#### [Problem requirements]
Return, word for word, only the lines of the data below that lie between the line with "0.6 J/m^2 |" and the line with "CaCrO$_4$ (101) junction", those two lines included.

Data Block Start

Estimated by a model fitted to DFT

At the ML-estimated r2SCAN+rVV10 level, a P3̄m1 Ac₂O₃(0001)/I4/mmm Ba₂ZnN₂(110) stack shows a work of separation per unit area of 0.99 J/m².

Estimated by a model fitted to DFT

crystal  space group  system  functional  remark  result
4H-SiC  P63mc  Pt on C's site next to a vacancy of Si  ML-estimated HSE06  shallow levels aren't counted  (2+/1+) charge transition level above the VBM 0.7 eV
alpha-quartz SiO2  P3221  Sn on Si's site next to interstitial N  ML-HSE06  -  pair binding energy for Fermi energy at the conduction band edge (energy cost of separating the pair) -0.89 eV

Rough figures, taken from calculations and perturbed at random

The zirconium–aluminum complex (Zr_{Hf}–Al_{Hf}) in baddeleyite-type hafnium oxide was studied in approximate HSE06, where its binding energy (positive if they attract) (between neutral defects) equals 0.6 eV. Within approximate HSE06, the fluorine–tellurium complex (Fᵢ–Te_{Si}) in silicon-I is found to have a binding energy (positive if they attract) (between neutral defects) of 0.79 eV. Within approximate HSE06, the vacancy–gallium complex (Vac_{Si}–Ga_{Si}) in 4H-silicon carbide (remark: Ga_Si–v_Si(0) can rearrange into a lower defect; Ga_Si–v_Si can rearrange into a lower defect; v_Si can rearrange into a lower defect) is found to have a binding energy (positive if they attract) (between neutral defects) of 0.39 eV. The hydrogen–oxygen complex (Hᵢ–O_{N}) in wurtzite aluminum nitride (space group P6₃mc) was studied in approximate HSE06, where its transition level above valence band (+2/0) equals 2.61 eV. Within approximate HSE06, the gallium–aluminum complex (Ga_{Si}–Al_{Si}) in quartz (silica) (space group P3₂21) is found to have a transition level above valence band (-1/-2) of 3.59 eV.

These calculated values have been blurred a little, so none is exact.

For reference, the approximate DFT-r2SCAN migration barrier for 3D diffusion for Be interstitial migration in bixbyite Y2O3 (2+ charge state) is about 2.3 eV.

Data Block End
Data Block Start

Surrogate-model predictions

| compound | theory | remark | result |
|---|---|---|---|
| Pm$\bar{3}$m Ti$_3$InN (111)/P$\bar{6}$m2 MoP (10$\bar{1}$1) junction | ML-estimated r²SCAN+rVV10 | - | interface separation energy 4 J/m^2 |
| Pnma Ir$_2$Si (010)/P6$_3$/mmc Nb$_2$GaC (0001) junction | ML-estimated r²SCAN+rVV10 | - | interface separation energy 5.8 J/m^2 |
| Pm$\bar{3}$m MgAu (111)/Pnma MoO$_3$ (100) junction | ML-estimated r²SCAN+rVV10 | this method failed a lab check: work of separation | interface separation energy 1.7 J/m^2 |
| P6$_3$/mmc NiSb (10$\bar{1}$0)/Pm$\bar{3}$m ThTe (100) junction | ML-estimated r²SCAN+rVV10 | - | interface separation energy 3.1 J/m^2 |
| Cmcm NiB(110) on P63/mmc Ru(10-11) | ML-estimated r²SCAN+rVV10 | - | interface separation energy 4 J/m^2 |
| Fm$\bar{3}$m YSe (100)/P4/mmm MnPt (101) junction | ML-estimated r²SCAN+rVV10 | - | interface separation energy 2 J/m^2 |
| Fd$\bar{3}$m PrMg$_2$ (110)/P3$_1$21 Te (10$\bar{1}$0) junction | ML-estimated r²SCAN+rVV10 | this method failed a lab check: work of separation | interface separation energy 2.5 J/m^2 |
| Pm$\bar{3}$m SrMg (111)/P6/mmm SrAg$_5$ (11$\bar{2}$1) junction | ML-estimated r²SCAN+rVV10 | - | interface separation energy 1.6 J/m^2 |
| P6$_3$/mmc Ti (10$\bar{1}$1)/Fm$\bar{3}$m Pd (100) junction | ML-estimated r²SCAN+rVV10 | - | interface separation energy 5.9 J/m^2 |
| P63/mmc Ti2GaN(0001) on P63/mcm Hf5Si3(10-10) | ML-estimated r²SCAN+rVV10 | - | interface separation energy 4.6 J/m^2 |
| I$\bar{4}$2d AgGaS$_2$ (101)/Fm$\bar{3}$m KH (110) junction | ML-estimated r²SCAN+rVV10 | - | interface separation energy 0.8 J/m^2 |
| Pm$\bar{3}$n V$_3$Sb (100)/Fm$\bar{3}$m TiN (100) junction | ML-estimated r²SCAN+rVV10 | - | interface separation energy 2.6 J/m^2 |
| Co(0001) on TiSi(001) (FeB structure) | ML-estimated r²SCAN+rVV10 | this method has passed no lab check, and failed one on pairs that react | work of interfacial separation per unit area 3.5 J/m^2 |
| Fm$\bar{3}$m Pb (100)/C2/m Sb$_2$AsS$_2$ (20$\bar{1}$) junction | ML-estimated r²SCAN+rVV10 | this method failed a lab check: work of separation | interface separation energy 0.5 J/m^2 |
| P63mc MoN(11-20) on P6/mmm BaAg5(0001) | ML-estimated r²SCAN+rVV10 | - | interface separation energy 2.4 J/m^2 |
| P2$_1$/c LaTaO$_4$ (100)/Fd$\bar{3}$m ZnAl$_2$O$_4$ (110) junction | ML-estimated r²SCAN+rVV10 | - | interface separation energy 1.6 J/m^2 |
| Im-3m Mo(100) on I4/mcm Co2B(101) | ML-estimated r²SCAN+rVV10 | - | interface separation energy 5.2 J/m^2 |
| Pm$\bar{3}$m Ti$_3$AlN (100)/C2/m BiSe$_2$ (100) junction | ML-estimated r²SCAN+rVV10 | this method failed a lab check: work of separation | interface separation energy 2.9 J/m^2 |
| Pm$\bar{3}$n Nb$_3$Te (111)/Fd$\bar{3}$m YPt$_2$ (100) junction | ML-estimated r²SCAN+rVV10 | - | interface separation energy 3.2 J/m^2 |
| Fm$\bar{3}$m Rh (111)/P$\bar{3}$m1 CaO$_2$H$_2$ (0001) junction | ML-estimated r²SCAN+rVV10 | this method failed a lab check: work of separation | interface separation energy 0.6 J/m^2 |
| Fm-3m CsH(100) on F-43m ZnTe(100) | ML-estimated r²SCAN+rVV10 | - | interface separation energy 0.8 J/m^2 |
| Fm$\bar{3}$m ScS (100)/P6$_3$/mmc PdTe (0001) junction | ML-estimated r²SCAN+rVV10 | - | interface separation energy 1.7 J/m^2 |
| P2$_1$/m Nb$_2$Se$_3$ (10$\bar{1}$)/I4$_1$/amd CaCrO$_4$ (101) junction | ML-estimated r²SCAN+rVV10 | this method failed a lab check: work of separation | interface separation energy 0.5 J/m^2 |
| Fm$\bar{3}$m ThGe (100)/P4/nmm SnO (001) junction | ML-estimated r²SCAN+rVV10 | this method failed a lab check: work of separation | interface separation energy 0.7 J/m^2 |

Data Block End

#### [Result]
| Fm$\bar{3}$m Rh (111)/P$\bar{3}$m1 CaO$_2$H$_2$ (0001) junction | ML-estimated r²SCAN+rVV10 | this method failed a lab check: work of separation | interface separation energy 0.6 J/m^2 |
| Fm-3m CsH(100) on F-43m ZnTe(100) | ML-estimated r²SCAN+rVV10 | - | interface separation energy 0.8 J/m^2 |
| Fm$\bar{3}$m ScS (100)/P6$_3$/mmc PdTe (0001) junction | ML-estimated r²SCAN+rVV10 | - | interface separation energy 1.7 J/m^2 |
| P2$_1$/m Nb$_2$Se$_3$ (10$\bar{1}$)/I4$_1$/amd CaCrO$_4$ (101) junction | ML-estimated r²SCAN+rVV10 | this method failed a lab check: work of separation | interface separation energy 0.5 J/m^2 |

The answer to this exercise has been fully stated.